Look below for the line that contains "of adsorbed CHNH2", then copy it and each following line exactly, through and including the line that contains "step IrCl* +".

------ EXCERPTED DATA

{"compound": "reaction cyclo[C(CHC)CHCHCHCH]* → CHCHCHC(CH)CHC* on Ru(0001) precovered with 3.9 O per nm²", "system": "surface cell area 1.02 nm²", "method": "harmonic transition-state theory on rev-vdW-DF2", "remark": "this method missed its lab check on clean surfaces' barriers; the layer rearranges into a higher form than its reference, and a lower one may exist", "log10 of the forward rate coefficient in s⁻¹ at 200 °C": 1.5, "log10 of the forward rate coefficient in s⁻¹ at 300 °C": 3.5, "log10 of the forward rate coefficient in s⁻¹ at 400 °C": 4.9, "log10 of the reverse rate coefficient in s⁻¹ at 300 °C": 8.8}
{"compound": "conversion of adsorbed Al(C2H5)3Cl and adsorbed Rh(CO)2 into adsorbed Al(C2H5)2Cl and adsorbed Rh(C2H5)(CO)2 on Al/Rh-terminated RhAl(110)", "method": "harmonic transition-state theory on optB88-vdW//rev-vdW-DF2", "remark": "the same calculation in rev-vdW-DF2 missed its lab check on barriers; only an estimate, as no saddle converged", "log10 of the forward reaction rate per site in s⁻¹ at unit coverages and 200 °C": 7.1, "log10 of the forward reaction rate per site in s⁻¹ at unit coverages and 300 °C": 8.1, "log10 of the forward reaction rate per site in s⁻¹ at unit coverages and 400 °C": 8.8, "log10 of the reverse reaction rate per site in s⁻¹ at unit coverages and 300 °C": 4.9}
{"compound": "the reaction Al(C2H5)* → Al* + C2H5* on Al-terminated θ-CuAl2(001)", "method": "harmonic transition-state theory on rev-vdW-DF2", "remark": "this method missed its lab check on barriers", "log10 of the forward rate coefficient in s⁻¹ at 200 °C": 8.9, "log10 of the forward rate coefficient in s⁻¹ at 300 °C": 9.4, "log10 of the forward rate coefficient in s⁻¹ at 400 °C": 9.8, "log10 of the reverse reaction rate per site in s⁻¹ at unit coverages and 300 °C": 7.9}
{"compound": "SiClI2_ads → SiI2_ads + Cl_ads on silicon-terminated Mo3Si(110)", "method": "harmonic transition-state theory on RPBE//rev-vdW-DF2", "log10 of the forward rate coefficient in s⁻¹ at 200 °C": 6.1, "log10 of the forward rate coefficient in s⁻¹ at 300 °C": 7.3, "log10 of the forward rate coefficient in s⁻¹ at 400 °C": 8.1, "log10 of the reverse reaction rate per site in s⁻¹ at unit coverages and 300 °C": 10.3}
{"compound": "Al(N(CH3)2)3F* decomposition to Al(N(CH3)2)3* + F* on the Al termination of Al3Ti(110)", "method": "harmonic transition-state theory on r2SCAN+rVV10//rev-vdW-DF2", "remark": "the same calculation in rev-vdW-DF2 missed its lab check on barriers", "log10 of the forward rate coefficient in s⁻¹ at 200 °C": 8.1, "log10 of the forward rate coefficient in s⁻¹ at 300 °C": 9.1, "log10 of the forward rate coefficient in s⁻¹ at 400 °C": 9.8, "log10 of the reverse reaction rate per site in s⁻¹ at unit coverages and 300 °C": 7.6}
{"compound": "reaction of adsorbed N(CH3)2 with adsorbed CH3OH to form adsorbed HN(CH3)2 and CH3O on Mo(111)", "method": "harmonic transition-state theory on r2SCAN+rVV10//rev-vdW-DF2", "remark": "the same calculation in rev-vdW-DF2 missed its lab check on barriers", "log10 of the forward reaction rate per site in s⁻¹ at unit coverages and 200 °C": 8.2, "log10 of the forward reaction rate per site in s⁻¹ at unit coverages and 300 °C": 9.0, "log10 of the forward reaction rate per site in s⁻¹ at unit coverages and 400 °C": 9.5, "log10 of the reverse reaction rate per site in s⁻¹ at unit coverages and 300 °C": 5.1}
{"compound": "F-transfer step from adsorbed SiHF2 to the Ir(211) surface, SiHF2* → SiHF* + F*", "method": "harmonic transition-state theory on rev-vdW-DF2", "remark": "this method missed its lab check on barriers", "log10 of the forward rate coefficient in s⁻¹ at 200 °C": 2.7, "log10 of the forward rate coefficient in s⁻¹ at 300 °C": 4.5, "log10 of the forward rate coefficient in s⁻¹ at 400 °C": 5.7, "log10 of the reverse reaction rate per site in s⁻¹ at unit coverages and 300 °C": 7.4}
{"compound": "O-transfer step from adsorbed NC(O)O to the Cu(111) surface, NC(O)O* → NCO* + O*", "method": "harmonic transition-state theory on RPBE//rev-vdW-DF2", "log10 of the forward rate coefficient in s⁻¹ at 200 °C": 8.8, "log10 of the forward rate coefficient in s⁻¹ at 300 °C": 9.5, "log10 of the forward rate coefficient in s⁻¹ at 400 °C": 10.0, "log10 of the reverse reaction rate per site in s⁻¹ at unit coverages and 300 °C": 1.7}
{"compound": "the reaction CHCHC* → CCHC* + H* on Rh(111)", "method": "harmonic transition-state theory on rev-vdW-DF2", "remark": "this method missed its lab check on barriers", "log10 of the forward rate coefficient in s⁻¹ at 200 °C": 6.4, "log10 of the forward rate coefficient in s⁻¹ at 300 °C": 7.6, "log10 of the forward rate coefficient in s⁻¹ at 400 °C": 8.4, "log10 of the reverse reaction rate per site in s⁻¹ at unit coverages and 300 °C": 8.6}
{"compound": "PH2* → PH* + H* on the Si-terminated tetragonal MoSi2(112) surface", "method": "harmonic transition-state theory on r2SCAN+rVV10//rev-vdW-DF2", "remark": "the same calculation in rev-vdW-DF2 missed its lab check on barriers", "log10 of the forward rate coefficient in s⁻¹ at 200 °C": 6.8, "log10 of the forward rate coefficient in s⁻¹ at 300 °C": 7.7, "log10 of the forward rate coefficient in s⁻¹ at 400 °C": 8.4, "log10 of the reverse reaction rate per site in s⁻¹ at unit coverages and 300 °C": 3.5}
{"compound": "reaction Al(CH3)2(Cp)* → Al(CH3)2* + (Cp)* on Al/Co-terminated CoAl(110)", "method": "harmonic transition-state theory on RPBE//rev-vdW-DF2", "remark": "a lower path, on which other bonds change too, may exist; further bonds break past the saddle; the reactant is unbound in this method, so this means little", "log10 of the forward rate coefficient in s⁻¹ at 200 °C": 10.8, "log10 of the forward rate coefficient in s⁻¹ at 300 °C": 11.1, "log10 of the forward rate coefficient in s⁻¹ at 400 °C": 11.3}
{"compound": "dissociation of adsorbed CHNH2 into adsorbed CNH2 and adsorbed H on the Ru/Si-terminated (110) surface of CsCl-type RuSi", "method": "harmonic transition-state theory on optB88-vdW//rev-vdW-DF2", "remark": "the same calculation in rev-vdW-DF2 missed its lab check on barriers", "log10 of the forward rate coefficient in s⁻¹ at 200 °C": 6.8, "log10 of the forward rate coefficient in s⁻¹ at 300 °C": 7.6, "log10 of the forward rate coefficient in s⁻¹ at 400 °C": 8.3, "log10 of the reverse reaction rate per site in s⁻¹ at unit coverages and 300 °C": 8.9}
{"compound": "Langmuir–Hinshelwood step IrCl* + H* → Ir* + HCl* on the Al/Ir-terminated (110) face of IrAl", "method": "harmonic transition-state theory on optB88-vdW//rev-vdW-DF2", "remark": "the same calculation in rev-vdW-DF2 missed its lab check on barriers", "log10 of the forward reaction rate per site in s⁻¹ at unit coverages and 200 °C": -7.7, "log10 of the forward reaction rate per site in s⁻¹ at unit coverages and 300 °C": -4.0, "log10 of the forward reaction rate per site in s⁻¹ at unit coverages and 400 °C": -1.3, "log10 of the reverse reaction rate per site in s⁻¹ at unit coverages and 300 °C": 11.7}
{"compound": "ligand loss from Al(N(CH3)2)2Br* to give Al(N(CH3)2)Br* and N(CH3)2* on aluminum-terminated γ-TiAl(110)", "method": "harmonic transition-state theory on optB88-vdW//rev-vdW-DF2", "remark": "the same calculation in rev-vdW-DF2 missed its lab check on barriers", "log10 of the forward rate coefficient in s⁻¹ at 200 °C": 4.9, "log10 of the forward rate coefficient in s⁻¹ at 300 °C": 6.4, "log10 of the forward rate coefficient in s⁻¹ at 400 °C": 7.4, "log10 of the reverse reaction rate per site in s⁻¹ at unit coverages and 300 °C": 6.6, "log10 of the reactive uptake coefficient per gas-surface collision at T = 300 °C": 0.0}
{"compound": "the reaction Co(CH3C(O)CHC(CH2)O)(acac)* → Co(acac)* + CH3C(O)CHC(CH2)O* on Co(0001)", "system": "acac: acetylacetonate", "method": "harmonic transition-state theory on RPBE//rev-vdW-DF2", "remark": "no saddle, and the path may rise further", "log10 of the forward rate coefficient in s⁻¹ at 200 °C": 6.1, "log10 of the forward rate coefficient in s⁻¹ at 300 °C": 7.4, "log10 of the forward rate coefficient in s⁻¹ at 400 °C": 8.3, "log10 of the reverse reaction rate per site in s⁻¹ at unit coverages and 300 °C": 8.1}
{"compound": "dissociation step MoO2(NH)(ad) → MoO2(ad) + NH(ad) on β-Mo2N(001) with mixed Mo/N termination", "method": "harmonic transition-state theory on RPBE//rev-vdW-DF2", "log10 of the forward rate coefficient in s⁻¹ at 200 °C": 2.1, "log10 of the forward rate coefficient in s⁻¹ at 300 °C": 4.0, "log10 of the forward rate coefficient in s⁻¹ at 400 °C": 5.3, "log10 of the reverse reaction rate per site in s⁻¹ at unit coverages and 300 °C": 1.8}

------------

**TASK SOLUTION**
{"compound": "dissociation of adsorbed CHNH2 into adsorbed CNH2 and adsorbed H on the Ru/Si-terminated (110) surface of CsCl-type RuSi", "method": "harmonic transition-state theory on optB88-vdW//rev-vdW-DF2", "remark": "the same calculation in rev-vdW-DF2 missed its lab check on barriers", "log10 of the forward rate coefficient in s⁻¹ at 200 °C": 6.8, "log10 of the forward rate coefficient in s⁻¹ at 300 °C": 7.6, "log10 of the forward rate coefficient in s⁻¹ at 400 °C": 8.3, "log10 of the reverse reaction rate per site in s⁻¹ at unit coverages and 300 °C": 8.9}
{"compound": "Langmuir–Hinshelwood step IrCl* + H* → Ir* + HCl* on the Al/Ir-terminated (110) face of IrAl", "method": "harmonic transition-state theory on optB88-vdW//rev-vdW-DF2", "remark": "the same calculation in rev-vdW-DF2 missed its lab check on barriers", "log10 of the forward reaction rate per site in s⁻¹ at unit coverages and 200 °C": -7.7, "log10 of the forward reaction rate per site in s⁻¹ at unit coverages and 300 °C": -4.0, "log10 of the forward reaction rate per site in s⁻¹ at unit coverages and 400 °C": -1.3, "log10 of the reverse reaction rate per site in s⁻¹ at unit coverages and 300 °C": 11.7}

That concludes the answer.